§ **The task**: Return exactly and only these lines: the first of the listing through the one containing "According to ML-r2SCAN, Sb3Be".

START Data

Estimates from a network trained on simulations for possibly hypothetical materials

Compound; Symmetry; System; Method; Remark; Result
monoclinic TaNbS3; Cm; -; ML-r²SCAN; -; predicted VBM–CBM gap 0.03 eV
tetragonal Mg2PtBi; P4/mmm; -; ML-r²SCAN; -; bare plasma frequency ωpl 7.61 eV
trigonal La3Nb12Al2Ge19; P3m1; -; ML-r²SCAN; -; E_form -0.50 eV per atom
cubic NaBr; F-43m; -; ML-r²SCAN+rVV10; -; electron effective mass 0.38 m_e
tetragonal YCr2Ge3N3O3; P4; -; ML-r²SCAN+U; -; bulk modulus K 101 GPa
Tl2Sc4N3; P-3m1; (02-21) surface; ML-r²SCAN; -; surface energy γ 1.08 J m-2
CsNaCdCl4; P21/m; -; ML-r²SCAN+rVV10; -; hole effective mass mh* 1.95 m_e
tetragonal Sr2ZrO4; P4_2/ncm; -; ML-r²SCAN; without LO-TO splitting; highest phonon wavenumber at q = 0 (without LO–TO splitting) 763 1/cm
monoclinic Th3OsSb2; C2/m; -; ML-HSE06; -; predicted VBM–CBM gap 0.00 eV
GaAs/Ga0.25Al0.75As heterojunction grown on InP(001); -; -; ML-HSE06 + SOC; this method failed a lab check; band offset VBM(GaAs) − VBM(Al0.75Ga0.25As) 0.43 eV
Sc4Hf3O12; P-1; -; ML-r²SCAN; -; isotopically pure average lattice thermal conductivity at 300 K (r2SCAN, BTE) 3.22 W/m-K
(20-1)-oriented monoclinic PSSe surface; C2/m; from the bulk band edges; ML-HSE06; -; ionization energy 5.29 eV
triclinic Rb3CuO3; P-1; Rb_{Cu}; ML-r²SCAN with HSE06 band edges; further charges may be stable; transition level ε(+/0) measured from the VBM 0.97 eV
tetragonal MgHfN2; I4_1/amd; O_{N}; an ML model of the study of a defect (r²SCAN, against HSE06's band edges); further charges may be stable; mid-gap defect formation energy in the most favourable chemical-potential limit -0.71 eV
GaSb/AlSb0.625As0.375 heterojunction grown on InP(001); -; -; ML-HSE06 + SOC; this method failed a lab check; band offset VBM(GaSb) − VBM(AlAs0.375Sb0.625) 0.79 eV
Lu on O-terminated diamond(111); -; -; ML-r²SCAN; -; interfacial energy σ -7.06 J m-2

At the ML-r2SCAN with hybrid band edges level, a-La₀.₈Ta₀.₂O₁.₇ on 4H-SiC (remark: a learned potential made the glass; this method failed a lab check) shows an electron tunneling barrier of 0.3 eV.
According to ML-r2SCAN, Sb3Be on amorphous Al2O3 (remark: a learned potential made the glass; this method failed a lab check) has a metal gate effective work function of 4.1 eV.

Surrogate-model predictions for possibly hypothetical materials (not simulated directly).

Crystal  Space group  Functional  Static k value
CsMg$_2$P$_3$O$_{10}$  #60  ML-r²SCANh  5.65
Ba2Ge3O8  C2/m  ML-HSE06 hybrid DFT  13.5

Compound & Symmetry & System & Functional & Vacuum work function [eV] \\
\hline
Ac5Sb4I & Immm, #71 & (015) slab & ML-r2SCAN+rVV10 & 3.02 \\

* monoclinic Lu2GaGe3F21 (P21, no. 4): ML-r²SCAN estimated band-gap energy 6.50 eV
At the ML-HSE06 with spin–orbit coupling level, AlAs0.375Sb0.625/In0.1875Al0.8125As on AlAs0.375Sb0.625(001) (remark: this method failed a lab check) shows a hole barrier from the first layer into the second of 0.3 eV.
According to ML-r2SCAN meta-GGA, Sr3WO6 [R-3] has an electron effective mass of 1.6 electron masses.
According to ML-r2SCAN meta-GGA, the (1 1 0) facet of Dy2CO [C2/c] has a work function of 2.6 eV.
According to ML-r2SCAN meta-GGA, Al16Ga21Ge3 [C2/m] has an estimated band gap of 0.0 eV.
At the ML-HSE06 hybrid DFT level, Ba5Te3Se3S3 [R-3] shows an estimated band gap of 1.8 eV.
According to ML-r2SCAN+rVV10, a neutral selenium vacancy in RbLa2CuSe4 [Pmmm] (in the selenium-rich limit) has a formation energy of 4.1 eV.
At the ML-r2SCAN+rVV10 level, the interface between Pb (001) and MoO3 (100) (molybdite structure) (remark: this method failed a lab check) shows a work of separation of 0.6 J/m².
At the ML-r2SCAN+rVV10 with HSE06 band edges level, a cubic C (100)/HfSe3 (001) heterostructure shows a valence offset (film less substrate) of -0.8 eV.
At the ML-r2SCAN with HSE06 band edges level, a phosphorus vacancy in AlIrP3 [Pnma] (remark: further charges may be stable) shows a transition level above valence band (+1/0) of 0.6 eV.
At the ML-r2SCAN+rVV10 level, GeSbSe4 [Cm] shows a formation energy of -0.2 eV per atom.
At the ML model of the study of a defect (r2SCAN+rVV10, against HSE06's band edges, with one trapped carrier's self-interaction removed) level, a manganese substitutional on tin in CaMgSn2N4 [R-3m] (remark: further charges may be stable) shows a defect's formation energy in mid-gap, under the growth that favours it of 0.7 eV.
According to ML-r2SCAN with HSE06 band edges, Br on O's site in Sr2GeO4 [Pna21] (in the growth that favours it most) (remark: further charges may be stable) has a formation energy with Fermi level in mid gap of 1.7 eV.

Neural-network predictions (not calculations).

ML-DFT-PBEsol run on LaYGa6 (P-6m2) finished: elastic modulus (E) = 109 GPa
ML-r2SCAN+rVV10 run on Np5Sb3O (P63/mcm) finished: elastic modulus (E) = 105 GPa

Values estimated by a neural network for materials that may not exist (not simulated directly)

Crystal	Space group	Functional	Cohesive energy with SOC [eV/atom]
Ir₅FeTi₄Hf₂	Immm, orthorhombic	ML-r²SCAN	6.47
In4WRu3	P4/mmm	ML-r²SCAN	4.17
MgU2InIr3Ru7	P2/m	ML-r²SCAN	5.71
SnCsF₅	Pmm2, orthorhombic	ML-r²SCAN	4.09
Al₃OsHf	C2/m, monoclinic	ML-r²SCAN	5.40
Hf₇H₁₃IO₅	P1, triclinic	ML-r²SCAN+rVV10	4.88
Pt₄LaGe	F4̄3m, cubic	ML-r²SCAN	5.39
Ir₂BaSb₂	P2₁/m, monoclinic	ML-r²SCAN	4.54
NaMgSb	P4/nmm	ML-r²SCAN+rVV10	2.52
Li3U2PuS6	P-43m	ML-r²SCAN	4.72
Cs6H3SeS2F3	P1	ML-r²SCAN+rVV10	3.22
IrCoTiNb	F4̄3m, cubic	ML-r²SCAN	6.06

Estimates, from a fitted model

Columns: ML-estimated static dielectric constant; ML-estimated Debye temperature Θ_D [K]; ML-estimated atomic volume [Å³ per atom]
tetragonal La2Zr2O5S2 (I4/mmm) is 24.9 399 17.3
MgHfO3 (magnesium hafnate) is 16.1 529 11.1
Sr5Ta3.61Nb0.39O15 is 34.2 389 13.4
K2Cu3Si6O16 is 5.4 411 13.6
Al0.89Sc0.11N is 11.2 863 10.8
Sb4H2SeO10 is 12.2 301 13.2
Hg0.933Ba1.96Ca0.04CuO4.16 is 13.5 256 17.7
InAgSe2O8 is 8.5 278 14.1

Estimates, from a fitted model

For each compound: ML-estimated energy gap [electron-volts]; ML-estimated bulk modulus K [gigapascals]; ML-estimated average volume per atom [Å³ per atom]; ML-estimated Young modulus [GPa]; ML-estimated Debye temperature [K]
MgHBr = 5.39 20.5 18.6 37.3 270
Tl2Ge0.05Sn0.95As2Se6 = 1.13 24.0 28 29.2 150
Co0.8Fe0.2Br2O6 = 2.82 25.4 14.9 37.3 240
Pt0.25Ca0.75B2C2 (I4/mcm, #140) = 1.40 120 10.5 221 660
BaZrSeO6 = 4.22 82 15.3 103 370
EuAg2GeSe4 = 1.76 40.2 25 39.5 170
Ba5O4Te = 3.17 51 26 60 200
CsZr0.4W1.6O6 = 3.52 67 15.8 91 280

Estimates, from a fitted model

For each compound: ML-estimated fundamental gap [electronvolts]; ML-estimated volume per atom [Å³/atom]; ML-estimated shear modulus [GPa]; ML-estimated heat of formation [eV atom⁻¹]
Sc2NiS4: 1.19 18.9 37.9 -1.67
NaSbAgO2F3: 3.34 13.9 21.1 -1.95
MoLa2N4: 1.87 16.1 47.3 -1.24
I4_1/acd La10Te14O: 1.16 32 24.6 -1.92
In5Zn4CsSe12: 2.03 28 16.8 -0.79
FeCs2Ge3Se8: 1.82 30 10.3 -0.69
Na3BAs2: 1.90 25 10.7 -0.35
AgLaCs2Cl6: 5.08 32 9.4 -2.19
Cu1.92Zn0.98Ge0.18Sn0.085Si0.765Se4: 1.77 21 28.3 -0.50
GaGdSr2Se5: 2.32 27 23.2 -1.81
P6_3mc Zn0.05Cd0.95Se: 1.78 28 16.0 -0.74
Cu0.59Ga0.575Ge0.4074Sb0.0126S2: 2.40 20 29.6 -0.64
Hg3SbClO4: 2.72 17.5 15.3 -0.85
CuGa0.99Sn0.01O2: 2.49 11.3 63 -1.59
Ta3TlVCl11: 1.22 23 15.6 -1.45
Cd0.72Zn0.28Te: 1.67 32 16.3 -0.52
Crystal & Symmetry & Case & Theory & Ionization potential [eV] \\
\hline
CaAl4O7 & C2/c & (110) surface, from the bulk band edges & ML-r²SCAN & 6.34 \\
La$_{2}$C$_{3}$N$_{6}$ (10-14) & No. 167 & from the bulk band edges & ML-r²SCAN & 6.11 \\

an ML model of a learned potential predicts that amorphous silicon aluminum lanthanum oxynitride (Al/(Si+Al+La) = 0.24, La/(Si+Al+La) = 0.22, N/(N+O) = 0.37) has a density of 3.80 g/cm³.

an ML model of a learned potential predicts that a-Se$_{0.47}$Cs$_{0.41}$Si$_{0.12}$ has a density of 4.15 g/cm³.

an ML model of a learned potential predicts that amorphous As59Si15Se26 has a density of 3.96 g/cm³.

an ML model of a learned potential predicts that amorphous As41Ge6Se53 has a density of 4.21 g/cm³.

an ML model of a learned potential predicts that a-As$_{0.33}$Se$_{0.26}$Si$_{0.18}$Te$_{0.16}$Ga$_{0.07}$ has a density of 4.18 g/cm³.

an ML model of a learned potential gives a-Si$_{0.67}$Ta$_{0.24}$Mg$_{0.09}$O$_{2.03}$ a density of 3.50 g/cm³.

an ML model of a learned potential predicts that amorphous Si54Mg46 oxynitride with 18% N has a density of 2.71 g/cm³.

an ML model of a learned potential predicts that amorphous silicon magnesium scandium oxynitride (Mg/(Si+Mg+Sc) = 0.39, Sc/(Si+Mg+Sc) = 0.09, N/(N+O) = 0.2) has a density of 2.81 g/cm³.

At the ML-RPBE level, orthorhombic InGa2 (102) (space group Pnma) shows a WF of 3.87 eV. At the ML-r2SCAN level, rhombohedral Sc2TaCo5IrRh (space group R-3m) shows an ω_p of 2.59 eV. At the ML-r2SCAN level, trigonal CuBeAlSi2Se7 (space group P3_1) shows a high-frequency dielectric constant ε_∞ (r2SCAN) of 6.44. According to ML-r2SCAN, tetragonal LiIn3P2Se2 (001) (space group P-4m2) has an IP of 4.96 eV. According to ML-r2SCAN, tetragonal MgRh4Al8 (space group I4/mmm) has a G-modulus of 73 GPa. According to ML-r2SCAN, monoclinic Rb4HfTi4MoO14 (space group P2_1/c) has an enthalpy of formation of -2.91 eV/atom. At the ML-r2SCAN+rVV10 level, Rh2SeSBr2 (space group Cm) shows a G-modulus of 22.4 GPa. At the ML-r2SCAN level, monoclinic Ca2Ag2Al (space group C2/m) shows an electrical resistivity at 300 K of 31.1 μΩ-cm. According to ML-r2SCAN+rVV10, indium gallium aluminum oxide glass (Ga/(In+Ga+Al) = 0.27, Al/(In+Ga+Al) = 0.19) (remark: a learned potential made the glass) has an energy of formation from the elements of -2.11 eV/atom. According to ML-RPBE, tetragonal LuB4 (201) (space group P4/mbm) has an E_ads(H) from RPBE of -0.92 eV. At the ML-HSE06+SOC level, the interface of GaPSb (Sb fraction 0.8125) with AlAsP (P fraction 0.5625) grown on In0.25Al0.75P(001) (remark: this method failed a lab check) shows a conduction band discontinuity ΔE_c (positive if higher in AlAs0.4375P0.5625) of -0.23 eV. According to ML-r2SCAN+rVV10, orthorhombic HgBa2Te3 (space group Cmc2_1) has a bulk modulus K of 29.8 GPa.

END Data

§ **Result of the task**:
Estimates from a network trained on simulations for possibly hypothetical materials

Compound; Symmetry; System; Method; Remark; Result
monoclinic TaNbS3; Cm; -; ML-r²SCAN; -; predicted VBM–CBM gap 0.03 eV
tetragonal Mg2PtBi; P4/mmm; -; ML-r²SCAN; -; bare plasma frequency ωpl 7.61 eV
trigonal La3Nb12Al2Ge19; P3m1; -; ML-r²SCAN; -; E_form -0.50 eV per atom
cubic NaBr; F-43m; -; ML-r²SCAN+rVV10; -; electron effective mass 0.38 m_e
tetragonal YCr2Ge3N3O3; P4; -; ML-r²SCAN+U; -; bulk modulus K 101 GPa
Tl2Sc4N3; P-3m1; (02-21) surface; ML-r²SCAN; -; surface energy γ 1.08 J m-2
CsNaCdCl4; P21/m; -; ML-r²SCAN+rVV10; -; hole effective mass mh* 1.95 m_e
tetragonal Sr2ZrO4; P4_2/ncm; -; ML-r²SCAN; without LO-TO splitting; highest phonon wavenumber at q = 0 (without LO–TO splitting) 763 1/cm
monoclinic Th3OsSb2; C2/m; -; ML-HSE06; -; predicted VBM–CBM gap 0.00 eV
GaAs/Ga0.25Al0.75As heterojunction grown on InP(001); -; -; ML-HSE06 + SOC; this method failed a lab check; band offset VBM(GaAs) − VBM(Al0.75Ga0.25As) 0.43 eV
Sc4Hf3O12; P-1; -; ML-r²SCAN; -; isotopically pure average lattice thermal conductivity at 300 K (r2SCAN, BTE) 3.22 W/m-K
(20-1)-oriented monoclinic PSSe surface; C2/m; from the bulk band edges; ML-HSE06; -; ionization energy 5.29 eV
triclinic Rb3CuO3; P-1; Rb_{Cu}; ML-r²SCAN with HSE06 band edges; further charges may be stable; transition level ε(+/0) measured from the VBM 0.97 eV
tetragonal MgHfN2; I4_1/amd; O_{N}; an ML model of the study of a defect (r²SCAN, against HSE06's band edges); further charges may be stable; mid-gap defect formation energy in the most favourable chemical-potential limit -0.71 eV
GaSb/AlSb0.625As0.375 heterojunction grown on InP(001); -; -; ML-HSE06 + SOC; this method failed a lab check; band offset VBM(GaSb) − VBM(AlAs0.375Sb0.625) 0.79 eV
Lu on O-terminated diamond(111); -; -; ML-r²SCAN; -; interfacial energy σ -7.06 J m-2

At the ML-r2SCAN with hybrid band edges level, a-La₀.₈Ta₀.₂O₁.₇ on 4H-SiC (remark: a learned potential made the glass; this method failed a lab check) shows an electron tunneling barrier of 0.3 eV.
According to ML-r2SCAN, Sb3Be on amorphous Al2O3 (remark: a learned potential made the glass; this method failed a lab check) has a metal gate effective work function of 4.1 eV.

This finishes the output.